- Task to complete:
Retype exactly the lines that run from the start of the data to the line holding "(+1/0) 0.03 eV", including both, and only those.

Input material Block Start

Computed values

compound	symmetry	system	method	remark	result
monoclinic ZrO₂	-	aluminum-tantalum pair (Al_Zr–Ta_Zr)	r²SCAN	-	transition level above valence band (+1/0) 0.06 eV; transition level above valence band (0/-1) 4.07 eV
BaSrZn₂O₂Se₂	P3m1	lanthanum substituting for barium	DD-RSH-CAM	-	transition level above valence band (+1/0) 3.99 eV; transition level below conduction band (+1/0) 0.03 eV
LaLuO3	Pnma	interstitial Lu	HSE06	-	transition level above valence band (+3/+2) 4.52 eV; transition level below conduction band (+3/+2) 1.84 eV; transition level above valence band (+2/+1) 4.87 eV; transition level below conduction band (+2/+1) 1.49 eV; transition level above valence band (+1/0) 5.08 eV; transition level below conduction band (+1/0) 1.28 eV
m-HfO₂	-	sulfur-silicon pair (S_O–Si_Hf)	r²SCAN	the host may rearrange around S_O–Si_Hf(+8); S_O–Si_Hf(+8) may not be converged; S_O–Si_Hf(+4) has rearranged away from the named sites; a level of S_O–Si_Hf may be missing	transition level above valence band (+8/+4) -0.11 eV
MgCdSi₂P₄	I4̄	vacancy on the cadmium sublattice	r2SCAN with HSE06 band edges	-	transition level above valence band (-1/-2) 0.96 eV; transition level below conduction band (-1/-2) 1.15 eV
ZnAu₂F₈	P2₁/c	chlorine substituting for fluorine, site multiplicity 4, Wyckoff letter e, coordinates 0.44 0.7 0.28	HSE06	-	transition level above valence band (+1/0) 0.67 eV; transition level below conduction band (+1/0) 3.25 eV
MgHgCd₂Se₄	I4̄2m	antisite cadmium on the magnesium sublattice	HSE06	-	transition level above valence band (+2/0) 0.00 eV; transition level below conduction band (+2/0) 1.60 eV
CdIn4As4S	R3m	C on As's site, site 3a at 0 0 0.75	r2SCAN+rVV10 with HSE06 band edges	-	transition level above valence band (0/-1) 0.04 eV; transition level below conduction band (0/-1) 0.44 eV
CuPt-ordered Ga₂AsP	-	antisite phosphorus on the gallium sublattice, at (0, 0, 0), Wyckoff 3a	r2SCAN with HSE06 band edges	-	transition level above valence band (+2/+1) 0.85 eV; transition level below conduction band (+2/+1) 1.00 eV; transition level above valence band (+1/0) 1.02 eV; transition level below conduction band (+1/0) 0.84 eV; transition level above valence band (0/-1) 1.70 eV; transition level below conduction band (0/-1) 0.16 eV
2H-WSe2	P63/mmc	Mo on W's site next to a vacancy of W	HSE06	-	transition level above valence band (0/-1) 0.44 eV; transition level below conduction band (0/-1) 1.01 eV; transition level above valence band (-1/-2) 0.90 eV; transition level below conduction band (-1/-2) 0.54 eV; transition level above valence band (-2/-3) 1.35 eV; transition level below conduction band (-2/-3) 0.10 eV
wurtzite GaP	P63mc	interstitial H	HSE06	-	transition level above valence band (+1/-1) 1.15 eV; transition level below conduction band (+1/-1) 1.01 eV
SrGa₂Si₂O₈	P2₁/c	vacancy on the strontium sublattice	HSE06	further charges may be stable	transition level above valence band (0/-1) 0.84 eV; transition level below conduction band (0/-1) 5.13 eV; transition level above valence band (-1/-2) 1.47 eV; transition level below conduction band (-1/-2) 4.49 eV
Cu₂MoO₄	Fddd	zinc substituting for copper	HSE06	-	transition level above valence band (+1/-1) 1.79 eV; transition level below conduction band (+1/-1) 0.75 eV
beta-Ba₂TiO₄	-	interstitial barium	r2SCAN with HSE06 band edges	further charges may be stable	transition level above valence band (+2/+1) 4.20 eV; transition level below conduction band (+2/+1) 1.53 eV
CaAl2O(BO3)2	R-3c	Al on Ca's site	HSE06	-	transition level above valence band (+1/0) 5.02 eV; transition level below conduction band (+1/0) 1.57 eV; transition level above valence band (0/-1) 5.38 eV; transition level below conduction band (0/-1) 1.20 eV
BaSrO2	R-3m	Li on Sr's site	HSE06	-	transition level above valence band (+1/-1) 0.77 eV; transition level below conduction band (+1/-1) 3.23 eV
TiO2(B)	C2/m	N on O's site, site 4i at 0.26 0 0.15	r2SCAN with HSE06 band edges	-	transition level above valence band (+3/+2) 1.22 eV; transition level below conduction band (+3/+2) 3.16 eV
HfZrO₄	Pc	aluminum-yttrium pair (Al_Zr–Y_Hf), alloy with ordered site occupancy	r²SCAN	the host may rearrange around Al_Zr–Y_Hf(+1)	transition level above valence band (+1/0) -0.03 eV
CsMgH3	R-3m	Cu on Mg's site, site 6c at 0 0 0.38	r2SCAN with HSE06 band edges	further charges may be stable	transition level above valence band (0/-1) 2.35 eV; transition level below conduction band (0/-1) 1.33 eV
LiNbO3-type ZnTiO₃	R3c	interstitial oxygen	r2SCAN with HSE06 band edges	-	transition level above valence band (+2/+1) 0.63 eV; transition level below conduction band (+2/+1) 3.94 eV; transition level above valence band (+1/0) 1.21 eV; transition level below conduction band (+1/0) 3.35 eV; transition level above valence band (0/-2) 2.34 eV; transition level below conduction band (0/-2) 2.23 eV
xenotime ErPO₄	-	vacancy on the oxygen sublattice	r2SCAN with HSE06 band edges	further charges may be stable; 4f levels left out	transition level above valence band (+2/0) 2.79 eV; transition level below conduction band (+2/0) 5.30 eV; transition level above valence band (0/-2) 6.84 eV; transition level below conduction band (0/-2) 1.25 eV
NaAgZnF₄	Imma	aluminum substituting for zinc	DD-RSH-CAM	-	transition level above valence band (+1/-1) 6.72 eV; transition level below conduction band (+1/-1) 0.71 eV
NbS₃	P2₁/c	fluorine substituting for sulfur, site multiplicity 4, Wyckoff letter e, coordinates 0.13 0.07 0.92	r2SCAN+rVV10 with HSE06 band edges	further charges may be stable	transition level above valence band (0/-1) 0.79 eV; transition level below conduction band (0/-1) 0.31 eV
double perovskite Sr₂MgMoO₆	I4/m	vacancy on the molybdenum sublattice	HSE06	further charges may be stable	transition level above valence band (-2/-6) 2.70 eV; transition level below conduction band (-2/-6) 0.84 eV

Input material Block End

- Task result:
Computed values

compound	symmetry	system	method	remark	result
monoclinic ZrO₂	-	aluminum-tantalum pair (Al_Zr–Ta_Zr)	r²SCAN	-	transition level above valence band (+1/0) 0.06 eV; transition level above valence band (0/-1) 4.07 eV
BaSrZn₂O₂Se₂	P3m1	lanthanum substituting for barium	DD-RSH-CAM	-	transition level above valence band (+1/0) 3.99 eV; transition level below conduction band (+1/0) 0.03 eV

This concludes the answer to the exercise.